From the records below, find each line with the string "path" and copy it.

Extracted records
════

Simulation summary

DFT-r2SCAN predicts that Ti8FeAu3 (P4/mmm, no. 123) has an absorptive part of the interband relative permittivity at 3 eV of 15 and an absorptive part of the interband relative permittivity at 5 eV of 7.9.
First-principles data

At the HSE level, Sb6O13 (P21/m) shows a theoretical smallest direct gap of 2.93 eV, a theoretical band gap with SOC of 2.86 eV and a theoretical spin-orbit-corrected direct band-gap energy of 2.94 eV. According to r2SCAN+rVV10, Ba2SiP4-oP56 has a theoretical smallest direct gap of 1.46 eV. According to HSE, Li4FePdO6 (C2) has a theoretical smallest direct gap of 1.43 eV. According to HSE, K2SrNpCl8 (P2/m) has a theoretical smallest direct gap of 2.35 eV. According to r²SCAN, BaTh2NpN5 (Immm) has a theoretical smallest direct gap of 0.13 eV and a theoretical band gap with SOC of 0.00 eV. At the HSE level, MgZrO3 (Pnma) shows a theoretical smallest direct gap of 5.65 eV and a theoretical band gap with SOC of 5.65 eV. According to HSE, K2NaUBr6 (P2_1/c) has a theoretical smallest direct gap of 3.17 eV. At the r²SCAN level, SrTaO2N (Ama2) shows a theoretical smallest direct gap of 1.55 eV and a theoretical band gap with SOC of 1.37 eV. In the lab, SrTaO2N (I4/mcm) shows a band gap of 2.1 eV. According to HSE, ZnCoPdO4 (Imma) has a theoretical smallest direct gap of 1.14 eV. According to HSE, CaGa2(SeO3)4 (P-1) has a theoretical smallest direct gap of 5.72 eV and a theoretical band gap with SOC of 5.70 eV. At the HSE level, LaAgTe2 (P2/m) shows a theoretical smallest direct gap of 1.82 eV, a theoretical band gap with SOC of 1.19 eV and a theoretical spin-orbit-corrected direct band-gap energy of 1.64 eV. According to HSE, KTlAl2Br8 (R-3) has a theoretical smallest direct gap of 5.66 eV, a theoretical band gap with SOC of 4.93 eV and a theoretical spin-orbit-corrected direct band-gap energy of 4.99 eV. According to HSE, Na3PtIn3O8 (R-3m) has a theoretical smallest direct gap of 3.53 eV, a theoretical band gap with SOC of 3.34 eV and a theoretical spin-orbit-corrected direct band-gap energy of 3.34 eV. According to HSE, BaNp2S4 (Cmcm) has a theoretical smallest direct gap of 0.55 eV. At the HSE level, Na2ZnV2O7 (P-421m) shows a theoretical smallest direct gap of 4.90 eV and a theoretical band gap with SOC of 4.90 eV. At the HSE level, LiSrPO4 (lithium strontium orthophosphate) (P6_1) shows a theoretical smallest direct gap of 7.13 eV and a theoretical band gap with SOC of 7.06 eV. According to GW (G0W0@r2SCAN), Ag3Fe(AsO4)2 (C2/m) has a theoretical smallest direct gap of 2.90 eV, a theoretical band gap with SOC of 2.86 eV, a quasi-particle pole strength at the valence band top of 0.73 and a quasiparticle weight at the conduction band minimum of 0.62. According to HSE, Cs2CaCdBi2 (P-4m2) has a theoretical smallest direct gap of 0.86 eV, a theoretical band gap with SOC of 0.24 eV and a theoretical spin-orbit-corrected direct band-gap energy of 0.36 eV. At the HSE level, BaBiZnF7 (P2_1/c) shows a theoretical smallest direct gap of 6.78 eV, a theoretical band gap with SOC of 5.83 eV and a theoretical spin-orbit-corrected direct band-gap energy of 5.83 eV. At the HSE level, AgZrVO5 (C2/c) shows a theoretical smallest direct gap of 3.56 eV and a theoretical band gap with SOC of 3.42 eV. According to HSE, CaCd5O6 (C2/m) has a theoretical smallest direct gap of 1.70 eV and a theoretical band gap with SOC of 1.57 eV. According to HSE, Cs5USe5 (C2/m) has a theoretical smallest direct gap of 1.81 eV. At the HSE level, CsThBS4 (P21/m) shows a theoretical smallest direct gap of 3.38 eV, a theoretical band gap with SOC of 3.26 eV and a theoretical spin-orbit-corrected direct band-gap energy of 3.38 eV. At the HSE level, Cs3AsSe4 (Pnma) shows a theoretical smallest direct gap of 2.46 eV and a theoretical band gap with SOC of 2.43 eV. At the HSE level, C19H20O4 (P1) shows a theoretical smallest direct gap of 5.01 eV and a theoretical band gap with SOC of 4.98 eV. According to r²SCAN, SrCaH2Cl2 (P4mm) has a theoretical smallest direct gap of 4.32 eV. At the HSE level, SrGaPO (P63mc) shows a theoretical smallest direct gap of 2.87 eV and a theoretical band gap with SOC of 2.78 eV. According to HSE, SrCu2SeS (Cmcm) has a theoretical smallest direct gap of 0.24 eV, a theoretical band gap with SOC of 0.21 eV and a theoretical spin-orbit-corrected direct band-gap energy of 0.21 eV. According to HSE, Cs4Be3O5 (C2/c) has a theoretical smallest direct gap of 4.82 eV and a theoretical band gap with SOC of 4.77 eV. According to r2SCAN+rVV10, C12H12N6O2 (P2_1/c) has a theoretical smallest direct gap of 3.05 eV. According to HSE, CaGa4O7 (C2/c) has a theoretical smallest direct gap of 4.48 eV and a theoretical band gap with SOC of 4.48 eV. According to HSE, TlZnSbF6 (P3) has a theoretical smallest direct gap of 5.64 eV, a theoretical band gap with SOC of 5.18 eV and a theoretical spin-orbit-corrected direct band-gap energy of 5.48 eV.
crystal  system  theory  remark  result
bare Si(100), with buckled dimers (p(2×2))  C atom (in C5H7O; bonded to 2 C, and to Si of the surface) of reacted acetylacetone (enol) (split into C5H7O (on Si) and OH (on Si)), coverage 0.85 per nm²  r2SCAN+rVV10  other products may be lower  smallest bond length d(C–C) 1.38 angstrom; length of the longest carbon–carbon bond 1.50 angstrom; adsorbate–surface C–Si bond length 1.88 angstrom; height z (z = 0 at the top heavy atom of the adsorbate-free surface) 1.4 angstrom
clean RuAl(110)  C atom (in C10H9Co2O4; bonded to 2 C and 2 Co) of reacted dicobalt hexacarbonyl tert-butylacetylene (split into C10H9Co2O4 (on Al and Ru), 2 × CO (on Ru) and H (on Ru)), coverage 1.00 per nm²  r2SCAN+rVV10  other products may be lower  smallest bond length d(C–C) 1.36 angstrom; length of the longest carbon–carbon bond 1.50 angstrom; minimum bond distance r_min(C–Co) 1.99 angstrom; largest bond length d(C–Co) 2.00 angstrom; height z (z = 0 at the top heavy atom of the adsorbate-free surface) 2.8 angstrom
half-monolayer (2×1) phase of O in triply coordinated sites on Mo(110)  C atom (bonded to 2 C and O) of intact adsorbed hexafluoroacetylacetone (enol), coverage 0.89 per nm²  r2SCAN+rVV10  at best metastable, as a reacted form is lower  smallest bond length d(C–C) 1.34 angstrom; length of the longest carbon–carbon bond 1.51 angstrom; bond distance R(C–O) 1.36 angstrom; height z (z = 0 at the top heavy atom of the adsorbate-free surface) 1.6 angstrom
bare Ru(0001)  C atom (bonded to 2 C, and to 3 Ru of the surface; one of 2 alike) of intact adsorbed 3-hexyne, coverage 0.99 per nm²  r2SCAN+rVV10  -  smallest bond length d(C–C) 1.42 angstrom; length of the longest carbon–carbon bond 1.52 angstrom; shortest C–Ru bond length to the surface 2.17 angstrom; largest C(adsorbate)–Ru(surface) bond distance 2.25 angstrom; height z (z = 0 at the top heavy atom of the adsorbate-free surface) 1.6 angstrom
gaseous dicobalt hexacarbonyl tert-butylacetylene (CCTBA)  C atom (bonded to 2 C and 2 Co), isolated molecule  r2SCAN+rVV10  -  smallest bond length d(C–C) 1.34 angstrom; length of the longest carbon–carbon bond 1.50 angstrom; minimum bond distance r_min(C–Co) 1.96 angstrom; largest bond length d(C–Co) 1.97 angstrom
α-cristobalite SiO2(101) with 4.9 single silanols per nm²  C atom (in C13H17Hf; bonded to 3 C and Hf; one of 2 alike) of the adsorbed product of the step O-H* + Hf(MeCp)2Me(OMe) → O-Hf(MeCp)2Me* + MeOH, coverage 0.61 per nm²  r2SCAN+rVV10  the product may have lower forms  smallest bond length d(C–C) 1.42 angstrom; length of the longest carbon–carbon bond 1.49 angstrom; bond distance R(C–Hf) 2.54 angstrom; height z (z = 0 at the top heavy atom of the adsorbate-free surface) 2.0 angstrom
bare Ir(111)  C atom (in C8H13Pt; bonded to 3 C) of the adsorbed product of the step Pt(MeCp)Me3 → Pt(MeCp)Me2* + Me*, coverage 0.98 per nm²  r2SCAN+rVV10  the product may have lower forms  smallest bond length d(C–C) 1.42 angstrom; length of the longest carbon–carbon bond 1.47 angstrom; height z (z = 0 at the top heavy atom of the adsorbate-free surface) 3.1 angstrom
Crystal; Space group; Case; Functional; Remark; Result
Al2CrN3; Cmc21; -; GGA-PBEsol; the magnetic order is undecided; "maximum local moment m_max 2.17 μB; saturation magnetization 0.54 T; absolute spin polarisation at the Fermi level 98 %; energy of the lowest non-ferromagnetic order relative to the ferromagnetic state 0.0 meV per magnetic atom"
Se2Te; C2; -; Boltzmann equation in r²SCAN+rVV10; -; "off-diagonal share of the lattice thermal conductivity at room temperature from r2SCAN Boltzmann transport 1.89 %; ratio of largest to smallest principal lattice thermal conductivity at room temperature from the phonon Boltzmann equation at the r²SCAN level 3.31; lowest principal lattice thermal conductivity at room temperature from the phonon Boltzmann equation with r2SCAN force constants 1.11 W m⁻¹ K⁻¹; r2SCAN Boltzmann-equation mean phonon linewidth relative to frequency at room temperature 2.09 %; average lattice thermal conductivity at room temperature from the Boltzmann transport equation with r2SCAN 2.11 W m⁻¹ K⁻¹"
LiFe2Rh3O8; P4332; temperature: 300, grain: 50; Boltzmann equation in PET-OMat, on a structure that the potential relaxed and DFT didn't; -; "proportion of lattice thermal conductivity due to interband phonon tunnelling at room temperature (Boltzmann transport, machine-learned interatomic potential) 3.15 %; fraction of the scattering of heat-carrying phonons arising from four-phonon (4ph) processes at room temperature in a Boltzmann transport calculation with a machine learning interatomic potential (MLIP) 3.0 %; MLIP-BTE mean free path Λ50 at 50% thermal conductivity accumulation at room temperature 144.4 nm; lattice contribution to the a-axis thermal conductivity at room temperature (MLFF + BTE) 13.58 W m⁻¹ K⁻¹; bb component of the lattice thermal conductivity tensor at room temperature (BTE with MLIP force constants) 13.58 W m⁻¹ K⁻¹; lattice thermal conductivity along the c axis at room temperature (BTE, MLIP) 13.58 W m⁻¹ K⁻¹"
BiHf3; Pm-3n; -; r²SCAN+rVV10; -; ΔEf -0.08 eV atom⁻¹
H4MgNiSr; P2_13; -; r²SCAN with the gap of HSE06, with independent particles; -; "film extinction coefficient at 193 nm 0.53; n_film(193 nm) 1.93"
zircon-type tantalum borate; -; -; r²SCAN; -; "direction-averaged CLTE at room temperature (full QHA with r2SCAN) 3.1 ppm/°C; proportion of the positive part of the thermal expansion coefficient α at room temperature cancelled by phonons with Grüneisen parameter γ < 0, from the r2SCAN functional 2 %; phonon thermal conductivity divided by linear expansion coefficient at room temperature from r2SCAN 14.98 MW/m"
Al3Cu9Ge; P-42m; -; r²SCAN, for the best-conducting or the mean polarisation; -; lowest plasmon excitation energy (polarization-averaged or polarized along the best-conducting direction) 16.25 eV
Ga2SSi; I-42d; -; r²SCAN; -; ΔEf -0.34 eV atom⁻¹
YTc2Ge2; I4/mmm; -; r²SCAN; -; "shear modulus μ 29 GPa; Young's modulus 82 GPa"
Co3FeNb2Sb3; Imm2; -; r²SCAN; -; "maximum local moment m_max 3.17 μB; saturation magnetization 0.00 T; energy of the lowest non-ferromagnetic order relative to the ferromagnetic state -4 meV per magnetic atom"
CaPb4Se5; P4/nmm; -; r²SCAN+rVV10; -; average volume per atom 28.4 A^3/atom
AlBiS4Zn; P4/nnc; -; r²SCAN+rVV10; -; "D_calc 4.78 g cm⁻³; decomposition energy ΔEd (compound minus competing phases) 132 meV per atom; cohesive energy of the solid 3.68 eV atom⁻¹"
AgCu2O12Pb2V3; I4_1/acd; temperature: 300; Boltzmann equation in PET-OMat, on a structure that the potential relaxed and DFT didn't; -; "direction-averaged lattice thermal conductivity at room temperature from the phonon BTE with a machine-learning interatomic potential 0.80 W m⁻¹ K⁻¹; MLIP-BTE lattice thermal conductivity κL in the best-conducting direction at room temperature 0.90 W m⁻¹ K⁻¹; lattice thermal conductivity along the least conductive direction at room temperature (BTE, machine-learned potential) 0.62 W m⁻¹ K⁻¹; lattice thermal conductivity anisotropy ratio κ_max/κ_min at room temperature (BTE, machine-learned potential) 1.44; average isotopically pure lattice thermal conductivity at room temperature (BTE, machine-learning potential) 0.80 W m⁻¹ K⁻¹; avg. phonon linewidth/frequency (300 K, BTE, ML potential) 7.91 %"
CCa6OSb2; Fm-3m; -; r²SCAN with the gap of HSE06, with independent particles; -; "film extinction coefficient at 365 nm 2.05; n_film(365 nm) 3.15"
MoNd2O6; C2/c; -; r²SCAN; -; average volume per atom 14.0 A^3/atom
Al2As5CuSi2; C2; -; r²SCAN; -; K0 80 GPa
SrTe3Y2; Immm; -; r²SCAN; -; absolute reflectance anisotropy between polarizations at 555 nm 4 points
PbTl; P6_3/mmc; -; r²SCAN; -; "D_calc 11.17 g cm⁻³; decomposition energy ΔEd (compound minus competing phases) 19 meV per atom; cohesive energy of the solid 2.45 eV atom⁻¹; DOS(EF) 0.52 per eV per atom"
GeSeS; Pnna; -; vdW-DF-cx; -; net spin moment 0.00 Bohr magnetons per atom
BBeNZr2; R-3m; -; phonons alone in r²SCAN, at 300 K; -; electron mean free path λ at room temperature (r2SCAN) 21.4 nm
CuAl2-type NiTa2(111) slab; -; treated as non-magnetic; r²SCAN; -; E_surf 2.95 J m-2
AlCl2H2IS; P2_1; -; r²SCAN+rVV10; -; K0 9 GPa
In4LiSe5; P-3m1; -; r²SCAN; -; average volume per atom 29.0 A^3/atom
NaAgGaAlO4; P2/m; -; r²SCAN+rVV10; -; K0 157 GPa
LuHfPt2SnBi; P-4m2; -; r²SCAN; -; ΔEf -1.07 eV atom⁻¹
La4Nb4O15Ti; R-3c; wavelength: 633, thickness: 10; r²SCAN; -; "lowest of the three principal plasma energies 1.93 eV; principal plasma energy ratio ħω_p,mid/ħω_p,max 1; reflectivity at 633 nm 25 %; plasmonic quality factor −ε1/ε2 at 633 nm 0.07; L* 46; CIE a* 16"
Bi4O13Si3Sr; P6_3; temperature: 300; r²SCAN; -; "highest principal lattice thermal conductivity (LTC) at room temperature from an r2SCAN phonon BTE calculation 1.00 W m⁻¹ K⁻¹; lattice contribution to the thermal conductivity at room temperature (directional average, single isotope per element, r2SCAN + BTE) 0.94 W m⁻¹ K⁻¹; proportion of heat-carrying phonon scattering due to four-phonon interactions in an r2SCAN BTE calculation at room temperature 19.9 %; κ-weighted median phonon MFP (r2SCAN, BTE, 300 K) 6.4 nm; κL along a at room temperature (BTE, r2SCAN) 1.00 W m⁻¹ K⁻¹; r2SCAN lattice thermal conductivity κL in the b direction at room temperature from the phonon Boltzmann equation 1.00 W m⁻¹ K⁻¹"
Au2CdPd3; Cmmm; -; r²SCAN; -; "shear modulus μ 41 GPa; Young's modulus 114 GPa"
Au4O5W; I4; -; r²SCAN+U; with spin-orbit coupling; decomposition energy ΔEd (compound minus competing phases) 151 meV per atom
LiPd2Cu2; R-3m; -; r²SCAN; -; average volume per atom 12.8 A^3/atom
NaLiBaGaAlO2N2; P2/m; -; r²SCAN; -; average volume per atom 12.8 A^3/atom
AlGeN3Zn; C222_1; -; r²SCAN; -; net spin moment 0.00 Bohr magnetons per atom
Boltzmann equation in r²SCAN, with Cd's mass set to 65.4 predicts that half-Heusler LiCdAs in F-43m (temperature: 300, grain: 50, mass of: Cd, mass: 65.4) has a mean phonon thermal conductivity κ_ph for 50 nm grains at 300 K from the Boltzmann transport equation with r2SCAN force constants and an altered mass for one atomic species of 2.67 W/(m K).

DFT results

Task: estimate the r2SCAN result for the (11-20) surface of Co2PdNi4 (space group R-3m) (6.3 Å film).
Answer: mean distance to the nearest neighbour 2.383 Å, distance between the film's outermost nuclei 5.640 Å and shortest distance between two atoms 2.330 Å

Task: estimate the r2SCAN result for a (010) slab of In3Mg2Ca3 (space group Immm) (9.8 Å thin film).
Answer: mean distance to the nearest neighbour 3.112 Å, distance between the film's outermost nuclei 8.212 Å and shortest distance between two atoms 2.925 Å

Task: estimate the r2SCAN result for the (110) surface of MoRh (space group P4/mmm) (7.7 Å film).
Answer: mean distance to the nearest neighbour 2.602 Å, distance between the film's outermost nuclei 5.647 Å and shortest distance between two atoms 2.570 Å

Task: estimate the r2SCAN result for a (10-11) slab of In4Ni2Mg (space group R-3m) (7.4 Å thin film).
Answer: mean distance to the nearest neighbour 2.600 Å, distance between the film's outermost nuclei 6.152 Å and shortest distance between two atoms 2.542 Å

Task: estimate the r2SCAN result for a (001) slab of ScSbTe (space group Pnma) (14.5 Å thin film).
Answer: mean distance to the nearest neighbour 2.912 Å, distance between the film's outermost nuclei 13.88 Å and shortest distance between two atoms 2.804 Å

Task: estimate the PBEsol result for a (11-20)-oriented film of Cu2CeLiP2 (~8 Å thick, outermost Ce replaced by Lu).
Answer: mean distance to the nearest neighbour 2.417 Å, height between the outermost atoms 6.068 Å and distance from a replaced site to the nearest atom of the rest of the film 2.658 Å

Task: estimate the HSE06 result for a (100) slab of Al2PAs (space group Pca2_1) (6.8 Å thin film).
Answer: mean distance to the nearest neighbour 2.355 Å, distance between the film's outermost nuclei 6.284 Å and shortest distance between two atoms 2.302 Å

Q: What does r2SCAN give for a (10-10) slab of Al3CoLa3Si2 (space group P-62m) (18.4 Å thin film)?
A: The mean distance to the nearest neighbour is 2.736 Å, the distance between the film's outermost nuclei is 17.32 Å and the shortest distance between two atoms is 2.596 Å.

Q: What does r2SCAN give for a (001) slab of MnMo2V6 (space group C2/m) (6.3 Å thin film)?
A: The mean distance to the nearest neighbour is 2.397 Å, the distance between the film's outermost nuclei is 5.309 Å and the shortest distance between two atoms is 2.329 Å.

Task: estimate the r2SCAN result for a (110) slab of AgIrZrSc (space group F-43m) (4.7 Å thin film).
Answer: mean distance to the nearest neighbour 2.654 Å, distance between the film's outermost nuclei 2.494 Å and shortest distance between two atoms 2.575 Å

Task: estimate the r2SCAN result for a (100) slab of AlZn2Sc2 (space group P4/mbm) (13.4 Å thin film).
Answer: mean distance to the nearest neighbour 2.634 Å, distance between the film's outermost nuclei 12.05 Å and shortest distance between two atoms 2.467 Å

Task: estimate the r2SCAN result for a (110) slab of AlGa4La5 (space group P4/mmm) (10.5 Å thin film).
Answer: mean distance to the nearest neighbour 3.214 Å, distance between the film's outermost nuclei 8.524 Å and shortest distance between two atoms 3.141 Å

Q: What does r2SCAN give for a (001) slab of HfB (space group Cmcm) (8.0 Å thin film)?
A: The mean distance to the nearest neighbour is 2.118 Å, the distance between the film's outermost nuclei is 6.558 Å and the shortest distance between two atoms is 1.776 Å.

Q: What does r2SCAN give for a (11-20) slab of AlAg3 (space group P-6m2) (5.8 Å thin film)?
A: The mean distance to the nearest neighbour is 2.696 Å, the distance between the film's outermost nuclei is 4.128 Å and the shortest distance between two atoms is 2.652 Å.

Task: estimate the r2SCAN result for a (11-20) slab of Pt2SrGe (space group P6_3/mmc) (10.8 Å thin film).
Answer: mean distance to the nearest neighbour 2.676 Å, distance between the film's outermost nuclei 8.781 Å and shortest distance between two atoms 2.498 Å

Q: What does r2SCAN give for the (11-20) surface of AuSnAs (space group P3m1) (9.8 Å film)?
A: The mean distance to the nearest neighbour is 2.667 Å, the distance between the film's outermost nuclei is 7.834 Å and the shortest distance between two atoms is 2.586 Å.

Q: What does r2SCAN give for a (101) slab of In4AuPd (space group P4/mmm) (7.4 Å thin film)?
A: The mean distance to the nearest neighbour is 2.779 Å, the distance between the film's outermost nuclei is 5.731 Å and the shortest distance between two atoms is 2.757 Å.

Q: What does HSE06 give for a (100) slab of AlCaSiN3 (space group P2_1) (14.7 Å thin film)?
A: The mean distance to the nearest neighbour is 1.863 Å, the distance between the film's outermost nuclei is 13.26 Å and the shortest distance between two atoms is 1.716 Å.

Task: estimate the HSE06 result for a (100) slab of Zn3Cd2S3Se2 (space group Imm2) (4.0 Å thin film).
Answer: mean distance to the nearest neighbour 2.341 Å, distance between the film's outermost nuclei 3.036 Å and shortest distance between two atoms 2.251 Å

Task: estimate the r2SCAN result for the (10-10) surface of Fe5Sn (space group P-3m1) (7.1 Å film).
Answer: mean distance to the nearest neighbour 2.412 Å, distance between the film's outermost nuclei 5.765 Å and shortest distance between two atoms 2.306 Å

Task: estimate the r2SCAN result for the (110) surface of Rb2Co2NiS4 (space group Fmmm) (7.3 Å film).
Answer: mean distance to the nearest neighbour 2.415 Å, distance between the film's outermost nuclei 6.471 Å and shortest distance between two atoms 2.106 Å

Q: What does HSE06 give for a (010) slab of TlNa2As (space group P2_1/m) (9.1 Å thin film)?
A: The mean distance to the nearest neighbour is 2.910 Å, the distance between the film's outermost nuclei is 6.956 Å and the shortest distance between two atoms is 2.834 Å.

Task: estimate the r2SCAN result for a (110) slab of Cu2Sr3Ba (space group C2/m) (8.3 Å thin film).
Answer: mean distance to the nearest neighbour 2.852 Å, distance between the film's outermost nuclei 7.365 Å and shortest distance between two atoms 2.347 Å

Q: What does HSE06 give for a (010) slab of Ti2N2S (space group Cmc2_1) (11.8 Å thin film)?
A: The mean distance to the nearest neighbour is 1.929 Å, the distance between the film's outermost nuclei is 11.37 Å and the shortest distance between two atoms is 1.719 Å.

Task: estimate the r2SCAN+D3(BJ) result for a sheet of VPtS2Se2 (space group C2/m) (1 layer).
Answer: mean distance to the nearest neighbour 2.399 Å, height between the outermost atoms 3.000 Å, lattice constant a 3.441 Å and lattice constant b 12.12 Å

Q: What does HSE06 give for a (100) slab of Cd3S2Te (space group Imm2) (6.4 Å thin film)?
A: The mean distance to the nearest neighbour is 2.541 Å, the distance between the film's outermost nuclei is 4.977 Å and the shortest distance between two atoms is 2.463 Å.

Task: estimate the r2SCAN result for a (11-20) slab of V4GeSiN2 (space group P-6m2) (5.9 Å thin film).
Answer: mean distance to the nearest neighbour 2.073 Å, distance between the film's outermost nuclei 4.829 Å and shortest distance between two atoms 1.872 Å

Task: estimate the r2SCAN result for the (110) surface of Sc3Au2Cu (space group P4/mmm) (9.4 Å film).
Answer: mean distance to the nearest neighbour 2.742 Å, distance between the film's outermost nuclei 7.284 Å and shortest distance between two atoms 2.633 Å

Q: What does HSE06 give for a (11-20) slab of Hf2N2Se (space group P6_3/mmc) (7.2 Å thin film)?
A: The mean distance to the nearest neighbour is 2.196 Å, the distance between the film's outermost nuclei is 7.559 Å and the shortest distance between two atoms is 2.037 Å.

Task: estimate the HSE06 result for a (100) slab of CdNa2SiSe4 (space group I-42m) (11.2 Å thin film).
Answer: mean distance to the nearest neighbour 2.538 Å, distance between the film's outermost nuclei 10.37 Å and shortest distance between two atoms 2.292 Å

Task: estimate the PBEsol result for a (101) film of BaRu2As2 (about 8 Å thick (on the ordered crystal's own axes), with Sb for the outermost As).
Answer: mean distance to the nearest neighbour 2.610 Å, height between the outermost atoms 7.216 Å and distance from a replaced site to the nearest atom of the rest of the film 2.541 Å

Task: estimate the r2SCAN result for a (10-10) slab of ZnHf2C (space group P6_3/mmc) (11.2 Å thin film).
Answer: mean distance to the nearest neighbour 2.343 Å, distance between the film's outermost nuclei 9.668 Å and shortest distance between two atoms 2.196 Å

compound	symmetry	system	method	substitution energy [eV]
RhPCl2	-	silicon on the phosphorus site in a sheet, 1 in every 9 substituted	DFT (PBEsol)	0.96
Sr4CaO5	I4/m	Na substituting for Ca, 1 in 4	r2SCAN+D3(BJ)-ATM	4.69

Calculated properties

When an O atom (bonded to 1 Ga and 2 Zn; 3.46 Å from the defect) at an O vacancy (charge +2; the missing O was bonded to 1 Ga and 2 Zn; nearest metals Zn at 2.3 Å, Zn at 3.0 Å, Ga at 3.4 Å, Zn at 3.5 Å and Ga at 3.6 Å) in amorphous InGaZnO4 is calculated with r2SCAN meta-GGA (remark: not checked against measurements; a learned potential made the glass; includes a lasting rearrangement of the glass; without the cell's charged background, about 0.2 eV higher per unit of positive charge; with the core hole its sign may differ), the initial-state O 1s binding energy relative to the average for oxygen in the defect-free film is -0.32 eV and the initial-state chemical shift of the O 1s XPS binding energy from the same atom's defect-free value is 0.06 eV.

════

## Your response
LiFe2Rh3O8; P4332; temperature: 300, grain: 50; Boltzmann equation in PET-OMat, on a structure that the potential relaxed and DFT didn't; -; "proportion of lattice thermal conductivity due to interband phonon tunnelling at room temperature (Boltzmann transport, machine-learned interatomic potential) 3.15 %; fraction of the scattering of heat-carrying phonons arising from four-phonon (4ph) processes at room temperature in a Boltzmann transport calculation with a machine learning interatomic potential (MLIP) 3.0 %; MLIP-BTE mean free path Λ50 at 50% thermal conductivity accumulation at room temperature 144.4 nm; lattice contribution to the a-axis thermal conductivity at room temperature (MLFF + BTE) 13.58 W m⁻¹ K⁻¹; bb component of the lattice thermal conductivity tensor at room temperature (BTE with MLIP force constants) 13.58 W m⁻¹ K⁻¹; lattice thermal conductivity along the c axis at room temperature (BTE, MLIP) 13.58 W m⁻¹ K⁻¹"
BBeNZr2; R-3m; -; phonons alone in r²SCAN, at 300 K; -; electron mean free path λ at room temperature (r2SCAN) 21.4 nm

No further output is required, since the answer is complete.